About this task – Once you find the line with "With ML-r2SCAN+rVV10, we obtain for amorphous Si70Nb14H16" in the data that follows, repeat it and every line after it exactly, through the line with "With ML-r2SCAN+rVV10, we obtain for amorphous Sn80C20".
__________________________________________________
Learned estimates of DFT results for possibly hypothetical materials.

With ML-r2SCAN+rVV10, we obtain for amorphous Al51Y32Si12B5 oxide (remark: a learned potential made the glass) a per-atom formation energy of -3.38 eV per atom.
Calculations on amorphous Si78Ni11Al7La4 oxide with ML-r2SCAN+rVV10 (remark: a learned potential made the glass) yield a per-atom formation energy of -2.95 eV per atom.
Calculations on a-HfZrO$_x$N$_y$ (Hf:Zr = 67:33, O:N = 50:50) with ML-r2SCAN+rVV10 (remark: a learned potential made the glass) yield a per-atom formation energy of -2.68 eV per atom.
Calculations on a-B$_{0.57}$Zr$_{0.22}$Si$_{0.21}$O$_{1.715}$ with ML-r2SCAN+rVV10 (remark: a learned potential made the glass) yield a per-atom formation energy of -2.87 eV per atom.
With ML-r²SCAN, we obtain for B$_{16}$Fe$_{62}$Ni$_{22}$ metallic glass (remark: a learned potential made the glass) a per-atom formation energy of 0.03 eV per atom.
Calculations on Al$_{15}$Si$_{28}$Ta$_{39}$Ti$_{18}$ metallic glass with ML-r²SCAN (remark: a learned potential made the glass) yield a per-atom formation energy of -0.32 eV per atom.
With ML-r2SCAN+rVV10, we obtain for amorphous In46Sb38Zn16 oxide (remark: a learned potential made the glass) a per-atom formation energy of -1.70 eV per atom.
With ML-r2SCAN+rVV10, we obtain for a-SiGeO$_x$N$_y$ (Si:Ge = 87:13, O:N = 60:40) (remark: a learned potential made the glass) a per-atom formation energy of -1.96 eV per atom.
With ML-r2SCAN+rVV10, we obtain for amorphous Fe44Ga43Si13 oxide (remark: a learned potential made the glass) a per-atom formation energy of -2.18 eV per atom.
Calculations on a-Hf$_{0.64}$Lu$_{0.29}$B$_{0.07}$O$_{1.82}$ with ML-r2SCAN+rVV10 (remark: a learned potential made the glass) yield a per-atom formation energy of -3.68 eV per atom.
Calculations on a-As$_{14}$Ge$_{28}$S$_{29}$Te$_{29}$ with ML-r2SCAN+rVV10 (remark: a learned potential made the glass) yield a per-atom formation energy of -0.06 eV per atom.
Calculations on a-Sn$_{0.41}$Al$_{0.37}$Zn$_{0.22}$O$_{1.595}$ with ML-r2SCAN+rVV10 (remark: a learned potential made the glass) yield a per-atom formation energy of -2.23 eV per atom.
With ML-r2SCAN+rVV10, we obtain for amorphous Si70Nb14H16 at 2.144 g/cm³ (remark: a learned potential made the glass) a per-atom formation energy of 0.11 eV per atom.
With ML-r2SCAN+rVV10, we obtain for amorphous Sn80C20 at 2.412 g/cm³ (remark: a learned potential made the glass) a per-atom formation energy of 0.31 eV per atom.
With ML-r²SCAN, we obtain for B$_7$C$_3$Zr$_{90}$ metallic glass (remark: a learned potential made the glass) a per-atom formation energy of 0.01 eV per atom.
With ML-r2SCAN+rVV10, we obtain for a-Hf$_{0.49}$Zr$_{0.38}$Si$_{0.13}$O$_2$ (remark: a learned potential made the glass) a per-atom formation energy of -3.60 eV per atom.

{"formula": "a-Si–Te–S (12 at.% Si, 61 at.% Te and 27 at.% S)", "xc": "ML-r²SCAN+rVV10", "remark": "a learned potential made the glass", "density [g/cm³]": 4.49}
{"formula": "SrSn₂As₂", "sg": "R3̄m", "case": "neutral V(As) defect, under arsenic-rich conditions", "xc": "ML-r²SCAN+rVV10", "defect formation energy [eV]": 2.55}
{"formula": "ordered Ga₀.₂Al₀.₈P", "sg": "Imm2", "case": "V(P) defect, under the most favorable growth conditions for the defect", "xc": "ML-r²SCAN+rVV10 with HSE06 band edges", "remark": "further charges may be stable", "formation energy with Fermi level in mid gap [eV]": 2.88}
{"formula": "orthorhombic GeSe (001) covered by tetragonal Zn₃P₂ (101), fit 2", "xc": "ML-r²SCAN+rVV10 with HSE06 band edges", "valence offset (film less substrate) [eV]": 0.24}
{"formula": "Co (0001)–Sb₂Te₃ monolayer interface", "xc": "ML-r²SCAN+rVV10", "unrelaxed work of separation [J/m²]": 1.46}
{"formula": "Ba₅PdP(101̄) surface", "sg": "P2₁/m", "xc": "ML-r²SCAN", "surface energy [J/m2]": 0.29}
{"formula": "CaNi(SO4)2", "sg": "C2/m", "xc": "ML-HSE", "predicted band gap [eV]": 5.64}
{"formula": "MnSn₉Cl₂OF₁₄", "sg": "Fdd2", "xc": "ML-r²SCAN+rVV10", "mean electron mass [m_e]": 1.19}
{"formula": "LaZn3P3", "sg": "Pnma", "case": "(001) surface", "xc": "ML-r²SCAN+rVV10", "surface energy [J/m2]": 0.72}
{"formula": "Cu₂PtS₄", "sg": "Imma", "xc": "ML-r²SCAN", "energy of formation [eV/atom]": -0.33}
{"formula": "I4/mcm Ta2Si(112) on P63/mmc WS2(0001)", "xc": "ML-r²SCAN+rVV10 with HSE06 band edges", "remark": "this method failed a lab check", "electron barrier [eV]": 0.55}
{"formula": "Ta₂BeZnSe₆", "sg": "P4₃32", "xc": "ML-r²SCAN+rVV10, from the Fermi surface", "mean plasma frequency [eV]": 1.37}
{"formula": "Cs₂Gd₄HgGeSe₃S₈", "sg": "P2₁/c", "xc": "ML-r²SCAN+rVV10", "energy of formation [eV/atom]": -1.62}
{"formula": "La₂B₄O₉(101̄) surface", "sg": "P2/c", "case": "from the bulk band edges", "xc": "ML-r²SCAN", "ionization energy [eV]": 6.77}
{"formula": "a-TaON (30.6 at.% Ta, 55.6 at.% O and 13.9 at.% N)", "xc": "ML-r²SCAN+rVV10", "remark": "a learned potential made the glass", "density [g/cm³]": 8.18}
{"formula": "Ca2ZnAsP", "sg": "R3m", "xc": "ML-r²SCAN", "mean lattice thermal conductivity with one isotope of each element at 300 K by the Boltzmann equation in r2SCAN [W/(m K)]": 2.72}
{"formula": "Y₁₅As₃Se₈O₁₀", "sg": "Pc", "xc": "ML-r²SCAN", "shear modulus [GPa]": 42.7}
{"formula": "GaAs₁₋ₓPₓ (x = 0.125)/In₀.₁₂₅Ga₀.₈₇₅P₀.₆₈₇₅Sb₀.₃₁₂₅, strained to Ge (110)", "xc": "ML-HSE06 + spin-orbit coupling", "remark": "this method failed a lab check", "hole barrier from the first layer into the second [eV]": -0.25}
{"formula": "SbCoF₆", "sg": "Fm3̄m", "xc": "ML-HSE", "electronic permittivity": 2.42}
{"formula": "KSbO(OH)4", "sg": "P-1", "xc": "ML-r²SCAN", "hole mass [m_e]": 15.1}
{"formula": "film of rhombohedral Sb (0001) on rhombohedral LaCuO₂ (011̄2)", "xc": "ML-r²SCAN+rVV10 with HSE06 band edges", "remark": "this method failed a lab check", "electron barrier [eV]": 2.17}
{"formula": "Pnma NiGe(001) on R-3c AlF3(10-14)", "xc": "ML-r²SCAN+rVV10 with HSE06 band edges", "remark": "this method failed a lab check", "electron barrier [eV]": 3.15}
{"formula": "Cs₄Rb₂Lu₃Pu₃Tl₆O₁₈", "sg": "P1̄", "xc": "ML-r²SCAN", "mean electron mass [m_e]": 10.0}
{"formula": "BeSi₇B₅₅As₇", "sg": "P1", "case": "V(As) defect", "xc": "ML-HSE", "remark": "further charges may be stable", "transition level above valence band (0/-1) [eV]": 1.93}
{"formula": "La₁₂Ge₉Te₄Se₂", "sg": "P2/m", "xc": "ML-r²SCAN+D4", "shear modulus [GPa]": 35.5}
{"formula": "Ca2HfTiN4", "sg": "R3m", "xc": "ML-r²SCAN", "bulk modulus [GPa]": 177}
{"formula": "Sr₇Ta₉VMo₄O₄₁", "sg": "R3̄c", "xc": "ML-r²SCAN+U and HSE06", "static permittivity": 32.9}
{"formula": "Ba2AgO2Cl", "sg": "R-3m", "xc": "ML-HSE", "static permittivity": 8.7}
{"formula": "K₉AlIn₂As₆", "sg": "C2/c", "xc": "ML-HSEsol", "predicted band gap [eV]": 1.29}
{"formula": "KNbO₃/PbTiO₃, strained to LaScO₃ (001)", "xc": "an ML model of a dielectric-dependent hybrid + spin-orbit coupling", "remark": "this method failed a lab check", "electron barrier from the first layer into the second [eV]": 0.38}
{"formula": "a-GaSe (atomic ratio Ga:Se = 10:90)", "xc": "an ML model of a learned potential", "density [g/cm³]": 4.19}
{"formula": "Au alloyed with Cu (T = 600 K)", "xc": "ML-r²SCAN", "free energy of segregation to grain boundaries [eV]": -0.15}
__________________________________________________
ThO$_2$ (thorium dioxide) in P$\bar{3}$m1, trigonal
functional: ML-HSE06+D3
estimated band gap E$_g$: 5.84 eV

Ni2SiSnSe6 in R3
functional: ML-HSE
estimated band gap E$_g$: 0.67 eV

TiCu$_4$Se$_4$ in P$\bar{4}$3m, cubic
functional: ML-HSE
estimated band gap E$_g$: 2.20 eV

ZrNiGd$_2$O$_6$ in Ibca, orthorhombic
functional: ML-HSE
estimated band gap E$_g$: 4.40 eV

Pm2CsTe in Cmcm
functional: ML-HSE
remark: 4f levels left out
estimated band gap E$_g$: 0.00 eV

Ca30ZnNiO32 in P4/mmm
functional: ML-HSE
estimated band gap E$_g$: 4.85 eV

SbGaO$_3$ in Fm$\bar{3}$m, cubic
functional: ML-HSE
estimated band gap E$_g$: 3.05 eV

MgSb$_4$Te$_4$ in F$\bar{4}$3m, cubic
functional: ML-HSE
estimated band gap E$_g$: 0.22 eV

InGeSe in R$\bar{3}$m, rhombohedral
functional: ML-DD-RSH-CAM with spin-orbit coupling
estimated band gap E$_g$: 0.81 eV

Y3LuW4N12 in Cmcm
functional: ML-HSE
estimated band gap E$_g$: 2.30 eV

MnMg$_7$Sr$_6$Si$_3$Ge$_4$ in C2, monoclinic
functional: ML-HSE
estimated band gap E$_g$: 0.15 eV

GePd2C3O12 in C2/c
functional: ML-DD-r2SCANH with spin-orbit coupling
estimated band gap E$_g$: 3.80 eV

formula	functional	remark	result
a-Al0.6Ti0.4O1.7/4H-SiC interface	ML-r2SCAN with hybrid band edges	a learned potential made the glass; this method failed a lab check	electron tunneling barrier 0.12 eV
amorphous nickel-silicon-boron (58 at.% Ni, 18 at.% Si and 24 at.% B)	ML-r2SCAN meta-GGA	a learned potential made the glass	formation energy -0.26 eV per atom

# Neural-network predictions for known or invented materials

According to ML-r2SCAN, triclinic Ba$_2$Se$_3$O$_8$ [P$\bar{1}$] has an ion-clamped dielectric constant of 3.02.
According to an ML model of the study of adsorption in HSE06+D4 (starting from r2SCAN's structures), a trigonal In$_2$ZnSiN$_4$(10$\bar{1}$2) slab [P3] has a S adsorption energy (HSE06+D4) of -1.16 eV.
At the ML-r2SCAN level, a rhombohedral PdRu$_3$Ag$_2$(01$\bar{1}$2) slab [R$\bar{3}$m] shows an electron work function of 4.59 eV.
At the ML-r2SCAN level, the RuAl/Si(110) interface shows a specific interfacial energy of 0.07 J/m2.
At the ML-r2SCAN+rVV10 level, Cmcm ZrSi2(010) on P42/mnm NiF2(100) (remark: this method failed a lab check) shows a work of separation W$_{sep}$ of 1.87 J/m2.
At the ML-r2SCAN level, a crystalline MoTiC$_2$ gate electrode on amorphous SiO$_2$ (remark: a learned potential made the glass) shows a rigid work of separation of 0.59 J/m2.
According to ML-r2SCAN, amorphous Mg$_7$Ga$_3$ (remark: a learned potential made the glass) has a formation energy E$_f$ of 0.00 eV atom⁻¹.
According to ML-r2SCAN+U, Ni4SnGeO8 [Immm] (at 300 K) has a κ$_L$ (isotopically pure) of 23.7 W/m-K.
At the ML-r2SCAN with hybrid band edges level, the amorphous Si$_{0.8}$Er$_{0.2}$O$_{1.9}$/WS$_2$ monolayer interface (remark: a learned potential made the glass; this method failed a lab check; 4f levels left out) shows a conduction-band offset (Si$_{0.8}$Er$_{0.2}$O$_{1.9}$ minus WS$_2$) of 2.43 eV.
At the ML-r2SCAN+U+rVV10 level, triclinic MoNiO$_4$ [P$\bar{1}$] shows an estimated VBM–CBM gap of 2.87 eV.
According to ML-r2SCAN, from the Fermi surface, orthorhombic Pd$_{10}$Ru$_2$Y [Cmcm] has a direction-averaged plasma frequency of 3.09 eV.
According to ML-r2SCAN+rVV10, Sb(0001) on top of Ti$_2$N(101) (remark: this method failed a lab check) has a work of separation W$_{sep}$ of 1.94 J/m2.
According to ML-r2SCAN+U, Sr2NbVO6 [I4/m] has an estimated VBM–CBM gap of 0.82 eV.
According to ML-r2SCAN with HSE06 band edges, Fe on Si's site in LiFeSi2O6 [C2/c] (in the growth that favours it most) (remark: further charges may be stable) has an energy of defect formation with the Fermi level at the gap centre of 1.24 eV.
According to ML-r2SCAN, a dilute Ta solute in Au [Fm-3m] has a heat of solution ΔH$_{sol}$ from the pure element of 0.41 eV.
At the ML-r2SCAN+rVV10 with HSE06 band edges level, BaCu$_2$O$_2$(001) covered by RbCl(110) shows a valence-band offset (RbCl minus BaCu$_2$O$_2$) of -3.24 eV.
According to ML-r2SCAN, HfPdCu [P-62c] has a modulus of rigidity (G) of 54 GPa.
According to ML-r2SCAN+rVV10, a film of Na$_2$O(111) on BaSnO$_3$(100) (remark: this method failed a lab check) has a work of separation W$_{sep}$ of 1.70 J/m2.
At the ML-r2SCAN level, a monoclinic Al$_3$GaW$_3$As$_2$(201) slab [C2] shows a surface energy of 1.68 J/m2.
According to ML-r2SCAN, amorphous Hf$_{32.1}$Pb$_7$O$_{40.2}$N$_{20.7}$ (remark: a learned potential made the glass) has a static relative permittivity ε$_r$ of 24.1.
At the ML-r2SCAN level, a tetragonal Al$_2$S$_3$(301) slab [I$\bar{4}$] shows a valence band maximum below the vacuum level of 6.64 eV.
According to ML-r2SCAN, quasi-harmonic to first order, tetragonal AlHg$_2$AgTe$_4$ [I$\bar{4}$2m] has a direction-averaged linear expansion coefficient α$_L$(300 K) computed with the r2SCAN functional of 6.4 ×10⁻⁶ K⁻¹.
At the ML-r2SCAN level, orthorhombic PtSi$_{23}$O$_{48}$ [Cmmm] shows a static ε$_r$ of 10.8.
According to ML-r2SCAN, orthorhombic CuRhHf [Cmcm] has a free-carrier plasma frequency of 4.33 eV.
__________________________________________________
Completed task –
With ML-r2SCAN+rVV10, we obtain for amorphous Si70Nb14H16 at 2.144 g/cm³ (remark: a learned potential made the glass) a per-atom formation energy of 0.11 eV per atom.
With ML-r2SCAN+rVV10, we obtain for amorphous Sn80C20 at 2.412 g/cm³ (remark: a learned potential made the glass) a per-atom formation energy of 0.31 eV per atom.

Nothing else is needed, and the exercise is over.